### [Directions]
Your answer is the lines below, exactly, from the one that contains "amorphous In-Ga-Zn oxide" through the one that contains "one Rh atom", both included.
*** Extracted material ***
Formula & Symmetry & Case & Theory & Remark & Result \\
\hline
MoO2I2(a) + Si(CH3)3(a) → MoO2I(a) + SiI(CH3)3(a) on a Mo(110) surface & - & - & harmonic transition-state theory on RPBE//rev-vdW-DF2 & a bond is so stretched that an adsorbate may be little more than its pieces & log10 of the backward rate constant in s⁻¹ (300 °C, per site at unit coverages) 3.2 \\
amorphous TiO2 with 4.1 OH/nm² & - & reaction [C4H9S]* + Ru(tmm)(CO)3 → [C4H9S]Ru(tmm)(CO)2* + CO (Ru(tmm)(CO)3 = tricarbonyl(trimethylenemethane)ruthenium) at a full inhibitor layer of butanethiol (bound by BuSH + OH* → C4H9S* + H2O; 2.7 per nm²), 1.46 nm² of surface per supercell & rev-vdW-DF2//r2SCAN+rVV10 & not checked against measurements; from a constrained structure, not a true saddle; one patch of a glass that a learned potential made & transition-state energy (relative to the separated reactants) 0.79 eV; activation barrier (from the adsorbed state) 1.45 eV \\
excess Na atom dissolved in methylated organosilicate (SiCOH), one –CH3 per Si & - & q = +1, EF = Eg/2 above the VBM, average of the lowest-energy sites of all cells & PBEsol on r2SCAN geometries & not checked against measurements; the glass is a bond-switching model & solution energy (against bulk Na) -1.02 eV; solution energy (against a free Na atom) -2.17 eV \\
gaseous BH2(NHMe) & - & name: (methylamino)borane & binary-encounter-Bethe (BEB) theory on Hartree-Fock orbitals with an ωB97M-V threshold & not checked against measurements & total electron-impact ionization cross section at 100 eV 7.36 Å²; total electron-impact ionization cross section at 200 eV 5.84 Å²; total electron-impact ionization cross section at 500 eV 3.42 Å²; total electron-impact ionization cross section at 1000 eV 2.08 Å² \\
hydroxylated α-cristobalite SiO2(101) (4.9 single silanols/nm²) & - & reaction O-H* + MoO2Cl2 → O-MoO2Cl* + HCl at a full inhibitor layer of (dimethylamino)trimethylsilane (bound by SiMe3(NMe2) + H* → SiC3H9* + C2H7N; 2.5 per nm²), less one molecule per cell,, supercell area 1.63 nm², p_gas = 10 Pa & transition-state theory on r2SCAN+rVV10 & not checked against measurements; with estimated vibrations & Arrhenius activation energy of the reaction from the adsorbed state (400 °C) 0.84 eV; log10 of the prefactor of the reaction from the adsorbed state in s⁻¹ (400 °C) 13.2; log10 of the rate constant of the reaction from the adsorbed state in s⁻¹ (400 °C) 6.9; log10 of the reverse rate constant in s⁻¹ (400 °C) 10.4; log10 of the reaction probability per collision (400 °C) -5.5 \\
an O vacancy with added N near the interface of amorphous SiO2 on amorphous InGaZnO4 & - & 0.3 Å into the amorphous SiO2 from interface 1 & HSE06 hybrid DFT & one site in one model; the passivant doesn't stay bonded at the defect; its depth differs with its charge; this method missed its lab check & isotropic N-14 hyperfine coupling of the atom with the most spin (charge state +4) 16.2 MHz \\
SiO adsorbed on Al-terminated γ-TiAl(110) & - & - & rev-vdW-DF2 & some starts fell apart, so it may be short-lived & shortest bond from adsorbate O to surface Al 1.88 Å; shortest bond from adsorbate O to surface Ti 2.11 Å; shortest bond from adsorbate Si to surface Al 2.53 Å; shortest bond from adsorbate Si to surface Ti 2.64 Å; O-Si bond length within the adsorbate 1.90 Å \\
F adlayer on the mixed Al/Co-terminated CoAl(110) surface & - & slab area 0.91 × 10⁻¹⁴ cm² per cell & optB88-vdW//rev-vdW-DF2 & not checked against measurements; lies above a mixture of thinner and denser layers in rev-vdW-DF2 & mean formation energy per adsorbate (6.6 per nm², against F2(g)) -3.78 eV \\
amorphous In-Ga-Zn oxide (In:Ga:Zn = 1:2:1) & - & Ga atom (bonded to 5 O; 2.71 Å from the defect) at an O vacancy holding one H (charge +1; as H on metal; the missing O was bonded to 1 Ga and 3 Zn; nearest metals Zn at 1.7 Å, Zn at 1.9 Å, Zn at 2.1 Å, Ga at 2.7 Å and In at 3.5 Å) & LAK on r2SCAN geometries & such values missed their lab check; a learned potential made the glass; the sign means little, as η is near 1 & quadrupole coupling C_Q of ⁷¹Ga -24.6 MHz \\
reaction 1/2 Co2(CO)8(g) + 2 SiH3CH3(g) → CoSi2(s) + 4 CO(g) + 2 H2(g) + 2 CH4(g) & - & - & r2SCAN+rVV10//rev-vdW-DF2 & this method missed its lab check, putting depositions too far uphill & electronic reaction energy 1.05 eV; reaction free energy with each gas at 1 bar (200 °C) -2.43 eV; reaction free energy with each gas at 1 bar (300 °C) -3.11 eV; reaction free energy with each gas at 1 bar (400 °C) -3.78 eV \\
the aqueous equilibrium [Ga(H2O)6]³⁺ + C4H2O4²⁻ ⇌ [Ga(C4H2O4)(H2O)4]⁺ + 2 H2O & - & ligand, in any protonation state: maleate & ωB97M-V/SMD//B3LYP-D4 with 12 explicit outer waters & this method missed its lab check; the method's mean absolute error on like measurements is 1.8 log units & log10 of the binding constant at 25 °C 8.2; standard Gibbs energy of reaction at 25 °C -46.6 kJ/mol \\
one Rh atom on free-standing monolayer 1H-MoSe2 with two neighbouring empty Se columns & - & - & RPBE on r2SCAN+rVV10 geometries & the same calculation in r2SCAN+rVV10 missed its lab check & binding energy (at its deepest site, against the free atom, positive if bound) 4.52 eV; energy relative to the free atom (at the transition state for passing through) -4.16 eV; energy relative to an adatom on the pristine sheet (at its deepest site) -2.41 eV; energy relative to an adatom on the pristine sheet (at the transition state for passing through) -2.05 eV \\
second transition state in the aqueous cleavage of the Si-H bond of Si(GeH3)(SiH3)2-H (a cluster model of SiGe) by water & - & 3 further explicit waters, in pure water, associative path; at this point: Si-H breaks and 2 H transfers & B3LYP-D4/C-PCM & - & Si-H distance (bond to the leaving group) 1.772 Å; magnitude of the imaginary frequency 760 cm-1 \\
aqueous cleavage of the Si-Si bond of Si(OSiH3)(SiH3)2-SiH3 (a cluster model of silicon under its native oxide) by water & - & neat H₂O, associative path, 3 added explicit H₂O & ωB97M-V/SMD//B3LYP-D4 & this method missed its lab check; a lower path may exist & Gibbs energy barrier at 25 °C (largest rise from the reactants or any minimum reached first) 107.3 kJ/mol; log10 of the Eyring rate per bond in s⁻¹ (25 °C, in pure water) -6.0 \\
Hf impurity replacing Zr at the 180° DW on (100) in the polar o-phase (Pca2_1) of Hf0.5Zr0.5O2 & - & wall propagation with O ions staying in their original cation tetrahedra, tetragonal pattern conserved, in-register polar layers, layer-by-layer cation alternation along the c axis, defect in charge state 0 at (0.5, 0, 0.5) of the nonpolar parent phase's cell, 1 defect per 51 Å² of domain wall & r2SCAN+rVV10 & not checked against measurements; depends on the cell's width & barrier for the same area of wall without the defect 0.281 eV \\
Cu diffusion along the (21-31) twin boundary in hcp Ru & - & - & r2SCAN meta-GGA & this method missed its lab check & energy of the substitutional Cu above the most stable state of Cu there 0.00 eV; energy of the pair of substitutional Cu and a vacancy on Ru sites above the most stable state of Cu there 1.39 eV; energy of the Cu interstitial or interstitialcy above the most stable state of Cu there 1.20 eV \\
β-trisilicon tetranitride & - & C–C defect pair (C_N–C_Si), C1-symmetric defect with net charge +1 & r2SCAN meta-GGA & the structure may be metastable in r2SCAN & mean distance from C to 3 N neighbours (for the defect's C nearest to N, 84-site cell, one k-point) 1.528 Å; bond length C-C (at the defect, 84-site cell, one k-point) 1.685 Å; net spin moment 0 μB \\
N substituting for O in a stack of amorphous SiO2 sandwiched between Mo(110) electrodes, with 1.8 nm⁻² of excess O & - & in a-SiO2, 8.9 Å from the outermost atomic plane of the electrode at interface 1, coordinated by 2 Si, 8.9×10¹³ cm⁻² & r2SCAN meta-GGA & one site in one model; includes a wider rearrangement of the stack; a lone defect's would differ; not checked against measurements & formation energy at the electrode's Fermi level (against N2 molecules and O2 molecules) 4.51 eV \\
zinc blende GaN co-doped with 8.33% Li and 8.33% Nb on the cation sites & - & σ = 0, single SQS configuration, Ga40Li4Nb4N48 & r2SCAN+rVV10 & - & volume per cation site 23.12 Å³ \\
2H-MoS2 & P63/mmc & Cl on S's site next to interstitial H, 2H polytype, at the measured lattice, charge 0, Cs symmetry, local vibrational mode: the highest of 5, mainly a stretch of Mo-H & r2SCAN meta-GGA & - & anharmonic fundamental wavenumber (along this mode alone) 2033 cm-1; anharmonic first-overtone wavenumber 3961 cm-1; anharmonic fundamental wavenumber (with D in place of H) 1466 cm-1; anharmonic H/D wavenumber ratio 1.387; anharmonic change of the wavenumber (from the harmonic one) -4.7 % \\
RhAl (rhodium aluminide) & Pm-3m, #221 & carbon displaced off-center from the aluminum lattice site & RPBE & it's magnetic in only some functionals & local magnetic moment of the C defect atom along the cell's 0.31 μB \\
wurtzite GaN with Zn on 18.8% of the cation sites and compensating vacancies on 6.25% of the N sites & - & stress-free, one quasi-random Ga39Zn9N45 cell, uniform polarization reversal through the layered hexagonal structure & r2SCAN+rVV10 & - & spontaneous polarization (half the charge switched along c) 119.6 μC/cm²; mean travel of the anions relative to the cations 1.255 Å; effective charge of an anion over its travel -2.95 e \\
cubic indium monophosphide & F-43m, #216 & Pt incorporated on the In sublattice (Pt_In) & r2SCAN+rVV10 with HSE06 band edges & a further charge may be stable & highest stable charge 1 e \\
SiI3N(CH3)2(ads) → N(CH3)2(ads) + SiI3(ads) on NbSi2(10-12) with Si termination & - & - & harmonic transition-state theory on RPBE//rev-vdW-DF2 & only an estimate, as no saddle converged; further bonds break past the saddle & log10 of the backward rate constant in s⁻¹ (300 °C, per site at unit coverages) 0.8; log10 of the reaction probability per collision from the gas (300 °C) -13.1 \\
exchange reaction Pt(CH2CHCH2)2(g) + SiH2Cl2(g) → Pt(CH2CHCH2)Cl(g) + SiH2ClCH2CHCH2(g) & - & - & transition-state theory with Eckart tunneling on PBE0-D3(BJ)//ωB97X-D3(BJ) & not checked against measurements & log10 of the rate constant in cm³ molecule⁻¹ s⁻¹ (100 °C, high-pressure limit) -25.9; log10 of the rate constant in cm³ molecule⁻¹ s⁻¹ (200 °C, high-pressure limit) -23.7; log10 of the rate constant in cm³ molecule⁻¹ s⁻¹ (300 °C, high-pressure limit) -22.2; log10 of the rate constant in cm³ molecule⁻¹ s⁻¹ (400 °C, high-pressure limit) -21.1 \\
Co(0001) (clean surface) & - & reaction CoCp2 → C10H9Co* + H* (by C-H scission; CoCp2 = bis(cyclopentadienyl)cobalt), supercell area 0.84 nm², p_gas = 10 Pa & transition-state theory on optB88-vdW//r2SCAN+rVV10 & r2SCAN+rVV10 missed its lab check on sticking probabilities; crowded by its periodic images; the adsorbed molecule has a nearly broken bond; with estimated vibrations & log10 of the rate constant of the reaction from the adsorbed state in s⁻¹ (250 °C) 9.1 \\
alpha-aluminium oxide & R-3c, #167 & Si interstitial defect (Si_i), defect charge +4, concentration 1e20 cm⁻³, carrier-phonon scattering not included & r2SCAN + T-matrix and Boltzmann transport & this method missed its lab check on dopants that give free carriers; the defect's scattering is probably a little low & mean phonon-defect scattering rate from the force-constant change alone (2 THz) 2.7 ns⁻¹; mean phonon-defect scattering rate from the force-constant change alone (3 THz) 14 ns⁻¹; mean phonon-defect scattering rate from the force-constant change alone (4 THz) 43 ns⁻¹; mean phonon-defect scattering rate from the force-constant change alone (6 THz) 290 ns⁻¹; mean phonon-defect scattering rate from the force-constant change alone (8 THz) 260 ns⁻¹; mean phonon-defect scattering rate from the force-constant change alone (12 THz) 280 ns⁻¹ \\
a shorted capacitor of polar (Pca21) Hf0.5Zr0.5O2 (001) between Mo(110) electrodes & - & 8 cation planes thick, ordered alloy, bcc Mo strained to fit the film, abrupt single-domain model, polarization counted from cubic fluorite, with 1/6 O removed for each outermost cation at its top interface, polarized away from the top interface, planes counted from the interface that the polarization points away from & r2SCAN+rVV10 & not checked against measurements & density of states at the Fermi level in cation plane 1 0.11 per eV per cation; density of states at the Fermi level in cation plane 2 0.0067 per eV per cation; density of states at the Fermi level in cation plane 3 0.00036 per eV per cation; density of states at the Fermi level in cation plane 4 3e-05 per eV per cation; density of states at the Fermi level in cation plane 5 4.7e-05 per eV per cation; density of states at the Fermi level in cation plane 6 0.00063 per eV per cation \\
tetragonal (P42/nmc) HfO2 with Sb on 18.8% of the cation sites and compensating vacancies on 4.69% of the O sites & - & stress-free, one quasi-random Hf26Sb6O61 cell & DFT-LDA & the same calculation in r2SCAN+rVV10 missed its lab check; the tetragonal cell is distorted, and is tetragonal only on average & energy relative to the polar Pca21 phase -19.6 meV per formula unit \\
C11b WSi2 (114)[1-10] symmetric tilt grain boundary containing interstitial N & - & most energetically favourable site, 1 impurity atom per 0.82 nm² & r2SCAN meta-GGA & - & shortest N-Si distance from the solute 1.81 Å; shortest N-W distance from the solute 2.24 Å; Bader charge of the N solute -2.20 e; Voronoi volume of the N solute 9.6 Å³ \\
gas-phase reaction In(iPr-amd)3 → In(iPr-amd)2 + iPr-amd & - & iPr-amd: N,N'-diisopropylacetamidinato & r2SCAN-D4//PBE0-D3(BJ) & not checked against measurements & bond dissociation enthalpy at 298 K 316.7 kJ/mol \\
a-InGaZnO4 cooled at a rate of 3 × 10¹² K/s & - & Ga atom (bonded to 4 O; 3.10 Å from the defect) at an O vacancy (charge +2; the missing O was bonded to 1 In, 1 Ga and 2 Zn; nearest metals Zn at 2.1 Å, Zn at 2.3 Å, In at 2.5 Å, Zn at 3.0 Å and Ga at 3.1 Å) & LAK on r2SCAN geometries & such values missed their lab check; a learned potential made the glass; includes a lasting rearrangement of the glass & quadrupole coupling C_Q of ⁷¹Ga -21.4 MHz \\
***
### [Response to this task]
amorphous In-Ga-Zn oxide (In:Ga:Zn = 1:2:1) & - & Ga atom (bonded to 5 O; 2.71 Å from the defect) at an O vacancy holding one H (charge +1; as H on metal; the missing O was bonded to 1 Ga and 3 Zn; nearest metals Zn at 1.7 Å, Zn at 1.9 Å, Zn at 2.1 Å, Ga at 2.7 Å and In at 3.5 Å) & LAK on r2SCAN geometries & such values missed their lab check; a learned potential made the glass; the sign means little, as η is near 1 & quadrupole coupling C_Q of ⁷¹Ga -24.6 MHz \\
reaction 1/2 Co2(CO)8(g) + 2 SiH3CH3(g) → CoSi2(s) + 4 CO(g) + 2 H2(g) + 2 CH4(g) & - & - & r2SCAN+rVV10//rev-vdW-DF2 & this method missed its lab check, putting depositions too far uphill & electronic reaction energy 1.05 eV; reaction free energy with each gas at 1 bar (200 °C) -2.43 eV; reaction free energy with each gas at 1 bar (300 °C) -3.11 eV; reaction free energy with each gas at 1 bar (400 °C) -3.78 eV \\
the aqueous equilibrium [Ga(H2O)6]³⁺ + C4H2O4²⁻ ⇌ [Ga(C4H2O4)(H2O)4]⁺ + 2 H2O & - & ligand, in any protonation state: maleate & ωB97M-V/SMD//B3LYP-D4 with 12 explicit outer waters & this method missed its lab check; the method's mean absolute error on like measurements is 1.8 log units & log10 of the binding constant at 25 °C 8.2; standard Gibbs energy of reaction at 25 °C -46.6 kJ/mol \\
one Rh atom on free-standing monolayer 1H-MoSe2 with two neighbouring empty Se columns & - & - & RPBE on r2SCAN+rVV10 geometries & the same calculation in r2SCAN+rVV10 missed its lab check & binding energy (at its deepest site, against the free atom, positive if bound) 4.52 eV; energy relative to the free atom (at the transition state for passing through) -4.16 eV; energy relative to an adatom on the pristine sheet (at its deepest site) -2.41 eV; energy relative to an adatom on the pristine sheet (at the transition state for passing through) -2.05 eV \\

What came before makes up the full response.